→ **PROMPT**
Each record should be given back exactly, with none missing.

→ **PROVIDED RECORDS**
──────

YCuZnIn (F-43m)
functional: r2SCAN
nearest-neighbour bond length d(Cu–In): 2.90 Å
nearest-neighbour bond length d(Y–Cu): 2.90 Å
nearest-neighbour bond length d(Y–Zn): 2.90 Å

Ti3SnH (Pm-3m)
functional: r2SCAN
nearest-neighbour bond length d(Ti–H): 2.08 Å
nearest-neighbour bond length d(Ti–Sn): 2.95 Å

CaZnGa (P-6m2)
functional: r2SCAN
nearest-neighbour bond length d(Zn–Ga): 2.57 Å
nearest-neighbour bond length d(Ca–Zn): 3.17 Å

HfZr2Se6 (P-3m1)
functional: r2SCAN+rVV10
nearest-neighbour bond length d(Hf–Se): 2.67 Å
nearest-neighbour bond length d(Zr–Se): 2.69 Å

Eu3InO6 (Cmc21)
functional: r2SCAN
nearest-neighbour bond length d(In–O): 2.02 Å
nearest-neighbour bond length d(Eu–O): 2.27 Å

Nb12In3Sn (Pmmm)
functional: r2SCAN
shortest Nb–Nb distance: 2.62 Å
nearest-neighbour bond length d(Nb–In): 2.96 Å
nearest-neighbour bond length d(Nb–Sn): 2.96 Å

NaScGe2O6 (C2/c)
functional: r2SCAN
nearest-neighbour bond length d(Ge–O): 1.72 Å
nearest-neighbour bond length d(Sc–O): 2.02 Å
nearest-neighbour bond length d(Na–O): 2.47 Å

HfTi2Ru (Immm)
functional: r2SCAN
nearest-neighbour bond length d(Ti–Ru): 2.63 Å
nearest-neighbour bond length d(Hf–Ru): 2.79 Å

MoNiPt2 (Pmmn)
functional: r2SCAN
nearest-neighbour bond length d(Mo–Pt): 2.64 Å
nearest-neighbour bond length d(Ni–Pt): 2.64 Å

Sc7AsS5 (Cmcm)
functional: r2SCAN
nearest-neighbour bond length d(Sc–S): 2.49 Å
nearest-neighbour bond length d(Sc–As): 2.69 Å

Hf5Cu3 (P4/mmm)
functional: r2SCAN
nearest-neighbour bond length d(Hf–Cu): 2.77 Å

Mg5Pd2 (Ibam)
functional: r2SCAN
nearest-neighbour bond length d(Mg–Pd): 2.69 Å

LiMoO2 (C2/m)
functional: r2SCAN+U
nearest-neighbour bond length d(Mo–O): 2.14 Å
nearest-neighbour bond length d(Li–O): 2.15 Å

TiCuSn (I4/mmm)
functional: r2SCAN
nearest-neighbour bond length d(Cu–Sn): 2.68 Å
nearest-neighbour bond length d(Ti–Sn): 2.78 Å

Ti3ReRh2 (P4/mmm)
functional: r2SCAN
nearest-neighbour bond length d(Ti–Rh): 2.65 Å
nearest-neighbour bond length d(Ti–Re): 2.66 Å

La4SbAs2Se (P2/m)
functional: r2SCAN+rVV10
nearest-neighbour bond length d(La–As): 3.06 Å
nearest-neighbour bond length d(La–Se): 3.15 Å
nearest-neighbour bond length d(La–Sb): 3.18 Å

MnAlB (C2/m)
functional: r2SCAN
shortest B–B distance: 1.68 Å
nearest-neighbour bond length d(Mn–B): 2.10 Å
nearest-neighbour bond length d(Al–B): 2.17 Å

Cu6ZnAl5 (Immm)
functional: r2SCAN
nearest-neighbour bond length d(Cu–Al): 2.55 Å
nearest-neighbour bond length d(Cu–Zn): 2.56 Å

Cs4La3PuS8 (R-3m)
functional: r2SCAN+rVV10
nearest-neighbour bond length d(Pu–S): 2.85 Å
nearest-neighbour bond length d(La–S): 2.90 Å
nearest-neighbour bond length d(Cs–S): 3.50 Å

K3P11 (Pbcn)
functional: r2SCAN+rVV10
shortest P–P distance: 2.16 Å
nearest-neighbour bond length d(K–P): 3.26 Å

Y2Pd4InSn3 (P-4m2)
functional: r2SCAN
nearest-neighbour bond length d(Pd–Sn): 2.55 Å
nearest-neighbour bond length d(Pd–In): 2.69 Å
nearest-neighbour bond length d(Y–Sn): 3.36 Å

MoMnSb (F-43m)
functional: r2SCAN
nearest-neighbour bond length d(Mn–Sb): 2.55 Å
nearest-neighbour bond length d(Mo–Mn): 2.55 Å

WCr3 (P4/mmm)
functional: r2SCAN
shortest Cr–Cr distance: 2.59 Å
nearest-neighbour bond length d(W–Cr): 2.59 Å

MoOCl2 (Cm)
functional: r2SCAN+U+rVV10
nearest-neighbour bond length d(Mo–O): 1.89 Å
nearest-neighbour bond length d(Mo–Cl): 2.46 Å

GLLB-SC predicts that Ge2BiSb3Te8 in Pm has a calculated band gap of 0.43 eV. TPSS gives LiNaCl2 in P4/mmm a volume of 20.2 Å³/atom.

With r²SCAN+rVV10, we obtain for Fm3̄m ytterbium(100)/Fm3̄m magnesium sulfide (100) a shortest distance across of 2.73 Å and an interface dipole of -0.144 eV.
Calculations on the SiH/bismuth oxybromide vdW heterojunction with r²SCAN+rVV10 yield a binding energy of 7.69 meV/Å², a spacing of 2.75 Å and an interface dipole of 0.0202 eV.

──────

→ **EXERCISE RESPONSE**
YCuZnIn (F-43m)
functional: r2SCAN
nearest-neighbour bond length d(Cu–In): 2.90 Å
nearest-neighbour bond length d(Y–Cu): 2.90 Å
nearest-neighbour bond length d(Y–Zn): 2.90 Å

Ti3SnH (Pm-3m)
functional: r2SCAN
nearest-neighbour bond length d(Ti–H): 2.08 Å
nearest-neighbour bond length d(Ti–Sn): 2.95 Å

CaZnGa (P-6m2)
functional: r2SCAN
nearest-neighbour bond length d(Zn–Ga): 2.57 Å
nearest-neighbour bond length d(Ca–Zn): 3.17 Å

HfZr2Se6 (P-3m1)
functional: r2SCAN+rVV10
nearest-neighbour bond length d(Hf–Se): 2.67 Å
nearest-neighbour bond length d(Zr–Se): 2.69 Å

Eu3InO6 (Cmc21)
functional: r2SCAN
nearest-neighbour bond length d(In–O): 2.02 Å
nearest-neighbour bond length d(Eu–O): 2.27 Å

Nb12In3Sn (Pmmm)
functional: r2SCAN
shortest Nb–Nb distance: 2.62 Å
nearest-neighbour bond length d(Nb–In): 2.96 Å
nearest-neighbour bond length d(Nb–Sn): 2.96 Å

NaScGe2O6 (C2/c)
functional: r2SCAN
nearest-neighbour bond length d(Ge–O): 1.72 Å
nearest-neighbour bond length d(Sc–O): 2.02 Å
nearest-neighbour bond length d(Na–O): 2.47 Å

HfTi2Ru (Immm)
functional: r2SCAN
nearest-neighbour bond length d(Ti–Ru): 2.63 Å
nearest-neighbour bond length d(Hf–Ru): 2.79 Å

MoNiPt2 (Pmmn)
functional: r2SCAN
nearest-neighbour bond length d(Mo–Pt): 2.64 Å
nearest-neighbour bond length d(Ni–Pt): 2.64 Å

Sc7AsS5 (Cmcm)
functional: r2SCAN
nearest-neighbour bond length d(Sc–S): 2.49 Å
nearest-neighbour bond length d(Sc–As): 2.69 Å

Hf5Cu3 (P4/mmm)
functional: r2SCAN
nearest-neighbour bond length d(Hf–Cu): 2.77 Å

Mg5Pd2 (Ibam)
functional: r2SCAN
nearest-neighbour bond length d(Mg–Pd): 2.69 Å

LiMoO2 (C2/m)
functional: r2SCAN+U
nearest-neighbour bond length d(Mo–O): 2.14 Å
nearest-neighbour bond length d(Li–O): 2.15 Å

TiCuSn (I4/mmm)
functional: r2SCAN
nearest-neighbour bond length d(Cu–Sn): 2.68 Å
nearest-neighbour bond length d(Ti–Sn): 2.78 Å

Ti3ReRh2 (P4/mmm)
functional: r2SCAN
nearest-neighbour bond length d(Ti–Rh): 2.65 Å
nearest-neighbour bond length d(Ti–Re): 2.66 Å

La4SbAs2Se (P2/m)
functional: r2SCAN+rVV10
nearest-neighbour bond length d(La–As): 3.06 Å
nearest-neighbour bond length d(La–Se): 3.15 Å
nearest-neighbour bond length d(La–Sb): 3.18 Å

MnAlB (C2/m)
functional: r2SCAN
shortest B–B distance: 1.68 Å
nearest-neighbour bond length d(Mn–B): 2.10 Å
nearest-neighbour bond length d(Al–B): 2.17 Å

Cu6ZnAl5 (Immm)
functional: r2SCAN
nearest-neighbour bond length d(Cu–Al): 2.55 Å
nearest-neighbour bond length d(Cu–Zn): 2.56 Å

Cs4La3PuS8 (R-3m)
functional: r2SCAN+rVV10
nearest-neighbour bond length d(Pu–S): 2.85 Å
nearest-neighbour bond length d(La–S): 2.90 Å
nearest-neighbour bond length d(Cs–S): 3.50 Å

K3P11 (Pbcn)
functional: r2SCAN+rVV10
shortest P–P distance: 2.16 Å
nearest-neighbour bond length d(K–P): 3.26 Å

Y2Pd4InSn3 (P-4m2)
functional: r2SCAN
nearest-neighbour bond length d(Pd–Sn): 2.55 Å
nearest-neighbour bond length d(Pd–In): 2.69 Å
nearest-neighbour bond length d(Y–Sn): 3.36 Å

MoMnSb (F-43m)
functional: r2SCAN
nearest-neighbour bond length d(Mn–Sb): 2.55 Å
nearest-neighbour bond length d(Mo–Mn): 2.55 Å

WCr3 (P4/mmm)
functional: r2SCAN
shortest Cr–Cr distance: 2.59 Å
nearest-neighbour bond length d(W–Cr): 2.59 Å

MoOCl2 (Cm)
functional: r2SCAN+U+rVV10
nearest-neighbour bond length d(Mo–O): 1.89 Å
nearest-neighbour bond length d(Mo–Cl): 2.46 Å

GLLB-SC predicts that Ge2BiSb3Te8 in Pm has a calculated band gap of 0.43 eV. TPSS gives LiNaCl2 in P4/mmm a volume of 20.2 Å³/atom.

With r²SCAN+rVV10, we obtain for Fm3̄m ytterbium(100)/Fm3̄m magnesium sulfide (100) a shortest distance across of 2.73 Å and an interface dipole of -0.144 eV.
Calculations on the SiH/bismuth oxybromide vdW heterojunction with r²SCAN+rVV10 yield a binding energy of 7.69 meV/Å², a spacing of 2.75 Å and an interface dipole of 0.0202 eV.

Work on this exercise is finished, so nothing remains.